* Exercise description *
Give back exactly the lines of the entries below from the line with "Si 0 0 11.095" to the line with "Ni 0 7.061 13.738", inclusive, and only those.

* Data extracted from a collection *
Relaxed surfaces of Ni9SiTe2 (I4/mmm)

Miller indices refer to the conventional cell with roughly a = 3.8 Å, c = 20.6 Å. A slab's termination, or an adsorbate's site, needn't be the most stable one. Unless it was free, the lattice is the bulk crystal's, which may come from another functional.

A (001) slab (36 Ni, 4 Si and 8 Te atoms), relaxed in r2SCAN with the first 28 atoms held:
48
Lattice="5.2868 0 0 0 5.2868 0 0 0 35.0246" pbc="T T F"
Ni 1.322 1.322 12.712
Ni 3.965 1.322 12.712
Ni 1.322 3.965 12.712
Ni 3.965 3.965 12.712
Ni 0 0 14.191
Si 2.643 0 14.191
Si 0 2.643 14.191
Ni 2.643 2.643 14.191
Ni 1.322 1.322 15.67
Ni 3.965 1.322 15.67
Ni 1.322 3.965 15.67
Ni 3.965 3.965 15.67
Ni 2.643 0 17.46
Ni 0 2.643 17.46
Te 0 0 17.565
Te 2.643 2.643 17.565
Ni 1.322 1.322 19.356
Ni 3.965 1.322 19.356
Ni 1.322 3.965 19.356
Ni 3.965 3.965 19.356
Te 2.643 0 21.147
Te 0 2.643 21.147
Ni 0 0 21.253
Ni 2.643 2.643 21.253
Ni 1.322 1.322 23.042
Ni 3.965 1.322 23.042
Ni 1.322 3.965 23.042
Ni 3.965 3.965 23.042
Te 2.643 0 7.429
Ni 0 0 7.578
Ni 1.27 1.38 9.063
Ni 4.017 1.38 9.063
Ni 1.27 3.906 9.063
Ni 4.017 3.906 9.063
Te 2.643 2.643 10.829
Te 0 0 10.89
Ni 2.643 0 10.893
Ni 0 2.643 10.864
Si 0 0 24.521
Ni 2.643 0 24.548
Ni 0 2.643 24.528
Si 2.643 2.643 24.573
Ni 1.322 1.289 25.999
Ni 3.965 1.289 25.999
Ni 1.322 3.998 25.999
Ni 3.965 3.998 25.999
Ni 2.643 2.643 27.467
Te 0 2.643 27.749

A (102) slab (54 Ni, 6 Si and 12 Te atoms), relaxed in r2SCAN:
72
Lattice="3.7383 0 0 0 21.9704 0 0 0 24.3387" pbc="T T F"
Te 1.869 11.101 6.818
Te 0 1.759 7.097
Ni 0 12.55 7.617
Ni 0 18.795 7.647
Ni 0 7.425 7.748
Ni 1.869 3.308 7.839
Ni 1.869 8.879 8.005
Si 1.869 20.001 8.119
Te 0 16.275 8.157
Ni 0 21.245 8.412
Ni 0 5.158 8.463
Ni 0 10.378 8.591
Ni 1.869 0.925 8.734
Ni 1.869 12.216 9.122
Ni 1.869 17.86 9.102
Ni 1.869 6.828 9.172
Ni 0 2.732 9.483
Ni 0 13.769 9.597
Ni 1.869 15.286 9.566
Si 0 8.403 9.723
Ni 0 19.276 9.918
Te 1.869 4.493 10.014
Ni 1.869 9.932 10.18
Ni 1.869 20.812 10.314
Te 0 0.564 10.669
Ni 0 11.626 10.687
Ni 0 17.02 10.67
Ni 0 6.388 10.864
Ni 1.869 13.31 11.239
Ni 1.869 2.236 11.306
Si 1.869 18.658 11.334
Ni 1.869 7.829 11.442
Ni 0 3.95 11.716
Ni 0 9.327 11.876
Te 0 14.901 11.891
Ni 0 20.363 12.014
Ni 1.869 5.596 12.324
Te 1.869 11.058 12.447
Ni 1.869 16.632 12.463
Ni 1.869 0.038 12.623
Ni 0 18.13 12.896
Ni 0 1.752 13.032
Si 0 7.301 13.005
Ni 0 12.648 13.1
Ni 1.869 19.571 13.475
Te 1.869 3.425 13.669
Ni 1.869 8.939 13.669
Ni 1.869 14.333 13.652
Ni 0 5.147 14.025
Ni 0 16.027 14.159
Te 0 21.465 14.325
Ni 1.869 6.683 14.421
Si 1.869 17.556 14.616
Ni 1.869 12.19 14.742
Ni 0 10.673 14.773
Ni 1.869 1.256 14.856
Ni 0 8.099 15.237
Ni 0 13.743 15.217
Ni 0 19.13 15.167
Ni 0 3.063 15.605
Ni 1.869 15.581 15.748
Ni 1.869 4.714 15.927
Ni 1.869 20.801 15.875
Si 0 5.958 16.22
Te 1.869 9.684 16.181
Ni 0 17.08 16.334
Ni 0 0.681 16.499
Ni 1.869 18.533 16.591
Ni 1.869 7.164 16.692
Ni 1.869 13.409 16.722
Te 1.869 2.229 17.242
Te 0 14.858 17.521

A (110) slab (36 Ni, 4 Si and 8 Te atoms), relaxed in r2SCAN with the first 18 atoms held:
48
Lattice="5.2868 0 0 -2.6434 10.3296 0 0 0 24.8335" pbc="T T F"
Si 0 0 11.095
Ni 2.643 0 11.095
Ni 0 3.268 11.095
Te 2.643 3.374 11.095
Te 0 6.956 11.095
Ni 2.643 7.061 11.095
Ni 1.322 1.479 12.417
Ni 3.965 1.479 12.417
Ni -1.322 5.165 12.417
Ni 1.322 5.165 12.417
Ni -1.322 8.851 12.417
Ni 1.322 8.851 12.417
Ni 0 0 13.738
Si 2.643 0 13.738
Ni 2.643 3.268 13.738
Te 0 3.374 13.738
Te 2.643 6.956 13.738
Ni 0 7.061 13.738
Te -1.666 8.552 7.22
Te 1.239 5.069 7.356
Ni 1.559 1.383 7.548
Ni 5.086 0.084 8.491
Ni 2.617 3.296 8.536
Ni -0.121 6.906 8.499
Ni 0.003 3.268 8.624
Ni 2.536 6.841 8.618
Si 2.804 0.05 8.744
Ni 3.937 5.095 9.776
Ni 1.359 8.711 9.807
Ni -1.353 8.798 9.759
Ni 1.24 1.534 9.853
Ni 3.987 1.656 9.854
Ni 1.253 5.143 9.876
Ni 3.928 1.618 15.027
Ni -1.253 5.186 14.958
Ni 1.3 8.674 14.98
Ni -1.24 8.795 14.98
Ni 1.353 1.531 15.075
Ni 1.35 5.235 15.057
Si 2.482 10.28 16.089
Ni 2.751 3.488 16.215
Ni -0.003 7.062 16.209
Ni 0.121 3.424 16.335
Ni 2.67 7.033 16.297
Ni 0.201 10.245 16.342
Ni -1.559 8.947 17.285
Te -1.239 5.26 17.478
Te 1.666 1.778 17.613

A (116) slab (45 Ni, 5 Si and 10 Te atoms), relaxed in r2SCAN:
60
Lattice="5.2868 0 0 0 13.0226 0 0 0 22.9425" pbc="T T F"
Te 2.643 4.365 6.866
Te 2.643 8.86 7.065
Ni 0 4.331 7.244
Ni 0 0.072 7.262
Ni 1.368 2.046 7.332
Ni 3.919 2.046 7.332
Ni 1.304 6.545 7.321
Ni 3.983 6.545 7.321
Si 2.643 0.061 7.432
Ni 0 8.869 7.401
Ni 1.307 11.108 7.616
Ni 3.98 11.108 7.616
Ni 1.28 0.257 9.306
Ni 4.007 0.257 9.306
Ni 1.393 4.775 9.261
Ni 3.894 4.775 9.261
Te 0 7.07 9.346
Ni 2.643 2.482 9.425
Te 0 2.638 9.352
Ni 2.643 7.081 9.377
Ni 1.356 9.3 9.462
Ni 3.931 9.3 9.462
Si 0 11.29 9.526
Ni 2.643 11.298 9.575
Ni 0 5.519 11.44
Te 2.643 5.521 11.445
Ni 0 1.065 11.502
Te 2.643 1.062 11.498
Ni 1.316 3.292 11.471
Ni 3.971 3.292 11.471
Ni 1.31 7.755 11.484
Ni 3.977 7.755 11.484
Ni 0 9.803 11.471
Si 2.643 9.803 11.471
Ni 1.31 11.852 11.459
Ni 3.977 11.852 11.459
Si 0 8.316 13.416
Ni 2.643 8.309 13.368
Ni 2.643 4.102 13.517
Ni 1.356 10.306 13.48
Ni 3.931 10.306 13.48
Te 0 3.945 13.591
Ni 1.28 6.327 13.637
Ni 4.007 6.327 13.637
Te 0 12.536 13.597
Ni 2.643 12.526 13.565
Ni 1.393 1.808 13.681
Ni 3.894 1.808 13.681
Ni 1.307 8.499 15.327
Ni 3.98 8.499 15.327
Si 2.643 6.523 15.511
Ni 0 10.737 15.541
Ni 1.304 0.038 15.622
Ni 3.983 0.038 15.622
Ni 1.368 4.538 15.611
Ni 3.919 4.538 15.611
Ni 0 2.252 15.698
Ni 0 6.512 15.681
Te 2.643 10.747 15.877
Te 2.643 2.219 16.076

A (001) slab (18 Ni, 2 Si and 4 Te atoms), relaxed in r2SCAN with the first 10 atoms held:
24
Lattice="5.2868 0 0 0 5.2868 0 0 0 24.695" pbc="T T F"
Te 2.643 0 6.169
Ni 0 0 6.319
Ni 1.274 1.389 7.801
Ni 4.013 1.389 7.801
Ni 1.274 3.898 7.801
Ni 4.013 3.898 7.801
Te 0 0 9.568
Te 2.643 2.643 9.568
Ni 2.643 0 9.673
Ni 0 2.643 9.673
Ni 1.318 1.33 11.446
Ni 3.969 1.33 11.446
Ni 1.318 3.957 11.446
Ni 3.969 3.957 11.446
Si 2.643 0 12.925
Ni 2.643 2.643 12.946
Ni 0 0 12.956
Si 0 2.643 12.98
Ni 1.321 1.287 14.41
Ni 3.966 1.287 14.41
Ni 1.321 4 14.41
Ni 3.966 4 14.41
Ni 0 2.643 15.877
Te 2.643 2.643 16.159

A (001) slab (18 Ni, 2 Si and 4 Te atoms), relaxed in r2SCAN with the first 14 atoms held:
24
Lattice="5.2868 0 0 0 5.2868 0 0 0 24.695" pbc="T T F"
Te 2.643 2.643 6.045
Ni 0 2.643 6.312
Ni 1.313 1.293 7.794
Ni 3.974 1.293 7.794
Ni 1.313 3.994 7.794
Ni 3.974 3.994 7.794
Ni 0 0 9.254
Si 2.643 0 9.254
Si 0 2.643 9.254
Ni 2.643 2.643 9.254
Ni 1.322 1.322 10.733
Ni 3.965 1.322 10.733
Ni 1.322 3.965 10.733
Ni 3.965 3.965 10.733
Te 0 0 12.544
Ni 2.643 0 12.544
Ni 0 2.643 12.588
Te 2.643 2.643 12.624
Ni 1.272 1.376 14.381
Ni 4.015 1.376 14.381
Ni 1.272 3.911 14.381
Ni 4.015 3.911 14.381
Ni 0 0 15.867
Te 2.643 0 16.022

A (001) slab with H added as an adsorbate (1 H, 36 Ni, 4 Si and 8 Te atoms), relaxed in r2SCAN with the first 20 atoms held:
49
Lattice="5.2868 5.2868 0 -5.2868 5.2868 0 0 0 24.695" pbc="T T F"
Te -2.643 5.287 6.169
Te 2.643 5.287 6.169
Ni 0 0 6.319
Ni 0 5.287 6.319
Ni -1.274 1.389 7.801
Ni 1.274 1.389 7.801
Ni -1.274 3.898 7.801
Ni 1.274 3.898 7.801
Ni -1.274 6.676 7.801
Ni 1.274 6.676 7.801
Ni -1.274 9.184 7.801
Ni 1.274 9.184 7.801
Te 0 0 9.568
Te -2.643 2.643 9.568
Te 2.643 2.643 9.568
Te 0 5.287 9.568
Ni 0 2.643 9.673
Ni -2.643 5.287 9.673
Ni 2.643 5.287 9.673
Ni 0 7.93 9.673
Ni -1.315 6.603 11.346
Ni 1.315 6.603 11.346
Ni -1.32 1.324 11.363
Ni 1.32 1.324 11.363
Ni -1.32 3.942 11.582
Ni 1.32 3.942 11.582
Ni -1.319 9.238 11.554
Ni 1.319 9.238 11.554
Si -2.645 5.373 12.947
Si 2.645 5.373 12.947
Ni 0 0.124 12.979
Si 0 2.525 12.99
Ni 0 5.447 12.976
Ni -2.607 7.748 12.974
Ni 2.607 7.748 12.974
Si 0 7.843 12.988
Ni -3.957 3.99 14.313
Ni -1.334 3.972 14.261
Ni 1.334 3.972 14.261
Ni 3.957 3.99 14.313
Ni -3.976 6.564 14.565
Ni -1.318 6.552 14.613
Ni 1.318 6.552 14.613
Ni 3.976 6.564 14.565
H 0 6.463 15.686
Ni 0 2.797 15.88
Ni 0 8.089 15.945
Te -2.609 2.805 16.177
Te 2.609 2.805 16.177

A (001) slab with H added as an adsorbate (1 H, 36 Ni, 4 Si and 8 Te atoms), relaxed in r2SCAN with the first 28 atoms held:
49
Lattice="5.2868 5.2868 0 -5.2868 5.2868 0 0 0 24.695" pbc="T T F"
Te -2.643 2.643 6.045
Te 2.643 2.643 6.045
Ni 0 2.643 6.312
Ni 0 7.93 6.312
Ni -3.974 3.994 7.794
Ni -1.313 3.994 7.794
Ni 1.313 3.994 7.794
Ni 3.974 3.994 7.794
Ni -3.974 6.58 7.794
Ni -1.313 6.58 7.794
Ni 1.313 6.58 7.794
Ni 3.974 6.58 7.794
Ni 0 0 9.254
Ni -2.643 2.643 9.254
Si 0 2.643 9.254
Ni 2.643 2.643 9.254
Si -2.643 5.287 9.254
Ni 0 5.287 9.254
Si 2.643 5.287 9.254
Si 0 7.93 9.254
Ni -1.322 1.322 10.733
Ni 1.322 1.322 10.733
Ni -3.965 3.965 10.733
Ni -1.322 3.965 10.733
Ni 1.322 3.965 10.733
Ni 3.965 3.965 10.733
Ni -1.322 6.608 10.733
Ni 1.322 6.608 10.733
Te 0 5.29 12.533
Te 0 10.568 12.545
Ni 0 2.621 12.584
Ni -2.667 5.304 12.563
Ni 2.667 5.304 12.563
Te -2.642 7.925 12.618
Ni 0 7.922 12.606
Te 2.642 7.925 12.618
Ni -1.277 3.921 14.346
Ni 1.277 3.921 14.346
Ni -1.307 1.376 14.425
Ni 1.307 1.376 14.425
Ni -1.276 6.654 14.398
Ni 1.276 6.654 14.397
Ni -1.275 9.188 14.387
Ni 1.275 9.188 14.387
H 0 1.543 15.457
Ni 0 5.265 15.865
Ni 0 10.536 15.926
Te -2.614 5.232 16.044
Te 2.614 5.232 16.044

A (001) slab with H added as an adsorbate (1 H, 36 Ni, 4 Si and 8 Te atoms), relaxed in r2SCAN with the first 20 atoms held:
49
Lattice="5.2868 5.2868 0 -5.2868 5.2868 0 0 0 24.695" pbc="T T F"
Te -2.643 5.287 6.169
Te 2.643 5.287 6.169
Ni 0 0 6.319
Ni 0 5.287 6.319
Ni -1.274 1.389 7.801
Ni 1.274 1.389 7.801
Ni -1.274 3.898 7.801
Ni 1.274 3.898 7.801
Ni -1.274 6.676 7.801
Ni 1.274 6.676 7.801
Ni -1.274 9.184 7.801
Ni 1.274 9.184 7.801
Te 0 0 9.568
Te -2.643 2.643 9.568
Te 2.643 2.643 9.568
Te 0 5.287 9.568
Ni 0 2.643 9.673
Ni -2.643 5.287 9.673
Ni 2.643 5.287 9.673
Ni 0 7.93 9.673
Ni -1.323 3.958 11.444
Ni 1.323 3.958 11.444
Ni -1.323 6.615 11.444
Ni 1.323 6.615 11.444
Ni -1.318 1.333 11.45
Ni 1.318 1.333 11.45
Ni -1.318 9.24 11.45
Ni 1.318 9.24 11.45
Si -2.647 5.287 12.926
Si 2.647 5.287 12.926
Ni 0 0 12.953
Ni -2.643 2.643 12.959
Ni 2.643 2.643 12.959
Si 0 2.664 12.969
Ni 0 5.287 12.954
Si 0 7.91 12.969
Ni -3.976 3.995 14.438
Ni -1.326 4.006 14.413
Ni 1.326 4.006 14.413
Ni 3.976 3.995 14.438
Ni -3.976 6.578 14.438
Ni -1.326 6.568 14.413
Ni 1.326 6.568 14.413
Ni 3.976 6.578 14.438
H 0 0 14.757
Ni 0 2.697 15.899
Ni 0 7.877 15.899
Te -2.643 2.643 16.168
Te 2.643 2.643 16.168

A (001) slab with CO added as an adsorbate (1 C, 36 Ni, 1 O, 4 Si and 8 Te atoms), relaxed in r2SCAN with the first 20 atoms held:
50
Lattice="5.2868 5.2868 0 -5.2868 5.2868 0 0 0 24.695" pbc="T T F"
Te -2.643 5.287 6.169
Te 2.643 5.287 6.169
Ni 0 0 6.319
Ni 0 5.287 6.319
Ni -1.274 1.389 7.801
Ni 1.274 1.389 7.801
Ni -1.274 3.898 7.801
Ni 1.274 3.898 7.801
Ni -1.274 6.676 7.801
Ni 1.274 6.676 7.801
Ni -1.274 9.184 7.801
Ni 1.274 9.184 7.801
Te 0 0 9.568
Te -2.643 2.643 9.568
Te 2.643 2.643 9.568
Te 0 5.287 9.568
Ni 0 2.643 9.673
Ni -2.643 5.287 9.673
Ni 2.643 5.287 9.673
Ni 0 7.93 9.673
Ni -1.327 1.333 11.341
Ni 1.327 1.333 11.341
Ni -1.319 6.601 11.373
Ni 1.319 6.601 11.373
Ni -1.317 3.942 11.58
Ni 1.317 3.942 11.58
Ni -1.332 9.198 11.574
Ni 1.332 9.198 11.574
Ni 0 0.16 12.889
Si -2.643 5.37 12.934
Si 2.643 5.37 12.934
Si 0 2.567 13.015
Ni 0 5.411 13.009
Ni -2.682 7.716 13.025
Ni 2.682 7.716 13.025
Si 0 7.783 12.99
Ni -3.986 3.991 14.268
Ni -1.366 4.006 14.316
Ni 1.366 4.006 14.316
Ni 3.986 3.991 14.268
Ni -1.294 6.572 14.617
Ni 1.294 6.572 14.617
Ni -4.034 6.436 14.66
Ni 4.034 6.436 14.66
C 0 10.415 15.452
Ni 0 2.832 15.864
Ni 0 8.175 15.997
Te -2.593 2.702 16.171
Te 2.593 2.702 16.171
O 0 10.053 16.65

A (001) slab with CO added as an adsorbate (1 C, 36 Ni, 1 O, 4 Si and 8 Te atoms), relaxed in r2SCAN with the first 28 atoms held:
50
Lattice="5.2868 5.2868 0 -5.2868 5.2868 0 0 0 24.695" pbc="T T F"
Te -2.643 2.643 6.045
Te 2.643 2.643 6.045
Ni 0 2.643 6.312
Ni 0 7.93 6.312
Ni -3.974 3.994 7.794
Ni -1.313 3.994 7.794
Ni 1.313 3.994 7.794
Ni 3.974 3.994 7.794
Ni -3.974 6.58 7.794
Ni -1.313 6.58 7.794
Ni 1.313 6.58 7.794
Ni 3.974 6.58 7.794
Ni 0 0 9.254
Ni -2.643 2.643 9.254
Si 0 2.643 9.254
Ni 2.643 2.643 9.254
Si -2.643 5.287 9.254
Ni 0 5.287 9.254
Si 2.643 5.287 9.254
Si 0 7.93 9.254
Ni -1.322 1.322 10.733
Ni 1.322 1.322 10.733
Ni -3.965 3.965 10.733
Ni -1.322 3.965 10.733
Ni 1.322 3.965 10.733
Ni 3.965 3.965 10.733
Ni -1.322 6.608 10.733
Ni 1.322 6.608 10.733
Te 0 0.015 12.55
Te 0 5.252 12.533
Ni 0 7.958 12.504
Te -2.616 2.662 12.614
Te 2.616 2.662 12.614
Ni -2.678 5.24 12.597
Ni 2.678 5.241 12.596
Ni 0 2.648 12.657
Ni -1.291 6.655 14.293
Ni 1.291 6.655 14.293
Ni -1.299 1.388 14.407
Ni 1.299 1.388 14.407
Ni -1.27 3.953 14.462
Ni 1.27 3.953 14.462
Ni -1.213 9.1 14.532
Ni 1.213 9.1 14.532
C 0 7.797 15.371
Ni 0 0.096 15.923
Ni 0 5.531 15.98
Te -2.673 5.282 16.056
Te 2.673 5.283 16.056
O -0.001 7.456 16.58

A (001) slab with CO added as an adsorbate (1 C, 36 Ni, 1 O, 4 Si and 8 Te atoms), relaxed in r2SCAN with the first 28 atoms held:
50
Lattice="5.2868 5.2868 0 -5.2868 5.2868 0 0 0 24.695" pbc="T T F"
Te -2.643 2.643 6.045
Te 2.643 2.643 6.045
Ni 0 2.643 6.312
Ni 0 7.93 6.312
Ni -3.974 3.994 7.794
Ni -1.313 3.994 7.794
Ni 1.313 3.994 7.794
Ni 3.974 3.994 7.794
Ni -3.974 6.58 7.794
Ni -1.313 6.58 7.794
Ni 1.313 6.58 7.794
Ni 3.974 6.58 7.794
Ni 0 0 9.254
Ni -2.643 2.643 9.254
Si 0 2.643 9.254
Ni 2.643 2.643 9.254
Si -2.643 5.287 9.254
Ni 0 5.287 9.254
Si 2.643 5.287 9.254
Si 0 7.93 9.254
Ni -1.322 1.322 10.733
Ni 1.322 1.322 10.733
Ni -3.965 3.965 10.733
Ni -1.322 3.965 10.733
Ni 1.322 3.965 10.733
Ni 3.965 3.965 10.733
Ni -1.322 6.608 10.733
Ni 1.322 6.608 10.733
Ni 0 2.643 12.518
Te 0 5.303 12.539
Te 0 10.557 12.539
Ni -2.643 5.287 12.577
Ni 2.643 5.287 12.577
Te -2.632 7.93 12.624
Ni 0 7.93 12.634
Te 2.632 7.93 12.624
Ni -1.238 1.411 14.437
Ni 1.238 1.411 14.437
Ni -1.238 3.876 14.437
Ni 1.238 3.876 14.437
Ni -1.293 6.646 14.405
Ni 1.293 6.646 14.405
Ni -1.293 9.214 14.405
Ni 1.293 9.214 14.405
C 0 2.643 15.442
Ni 0 5.321 15.929
Ni 0 10.539 15.929
Te -2.643 5.287 16.054
Te 2.643 5.287 16.054
O 0 2.643 16.666

A (001) slab with CO added as an adsorbate (1 C, 36 Ni, 1 O, 4 Si and 8 Te atoms), relaxed in r2SCAN with the first 28 atoms held:
50
Lattice="5.2868 5.2868 0 -5.2868 5.2868 0 0 0 24.695" pbc="T T F"
Te -2.643 2.643 6.045
Te 2.643 2.643 6.045
Ni 0 2.643 6.312
Ni 0 7.93 6.312
Ni -3.974 3.994 7.794
Ni -1.313 3.994 7.794
Ni 1.313 3.994 7.794
Ni 3.974 3.994 7.794
Ni -3.974 6.58 7.794
Ni -1.313 6.58 7.794
Ni 1.313 6.58 7.794
Ni 3.974 6.58 7.794
Ni 0 0 9.254
Ni -2.643 2.643 9.254
Si 0 2.643 9.254
Ni 2.643 2.643 9.254
Si -2.643 5.287 9.254
Ni 0 5.287 9.254
Si 2.643 5.287 9.254
Si 0 7.93 9.254
Ni -1.322 1.322 10.733
Ni 1.322 1.322 10.733
Ni -3.965 3.965 10.733
Ni -1.322 3.965 10.733
Ni 1.322 3.965 10.733
Ni 3.965 3.965 10.733
Ni -1.322 6.608 10.733
Ni 1.322 6.608 10.733
Te 0 0.008 12.536
Ni -2.647 5.27 12.544
Ni 2.647 5.27 12.544
Te -2.629 2.639 12.618
Te 2.629 2.639 12.618
Ni 0 2.656 12.602
Te 0 5.288 12.567
Ni 0 7.89 12.557
Ni -1.254 9.154 14.33
Ni 1.254 9.154 14.33
Ni -1.267 1.413 14.397
Ni 1.267 1.413 14.397
Ni -1.237 3.963 14.429
Ni 1.237 3.963 14.429
Ni -1.317 6.63 14.369
Ni 1.317 6.63 14.369
Ni 0 10.545 15.828
Te -2.72 5.211 16.007
Te 2.72 5.211 16.007
Ni 0 5.457 16.07
C 0 6.739 17.247
O 0 7.623 17.977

* Reply *
Si 0 0 11.095
Ni 2.643 0 11.095
Ni 0 3.268 11.095
Te 2.643 3.374 11.095
Te 0 6.956 11.095
Ni 2.643 7.061 11.095
Ni 1.322 1.479 12.417
Ni 3.965 1.479 12.417
Ni -1.322 5.165 12.417
Ni 1.322 5.165 12.417
Ni -1.322 8.851 12.417
Ni 1.322 8.851 12.417
Ni 0 0 13.738
Si 2.643 0 13.738
Ni 2.643 3.268 13.738
Te 0 3.374 13.738
Te 2.643 6.956 13.738
Ni 0 7.061 13.738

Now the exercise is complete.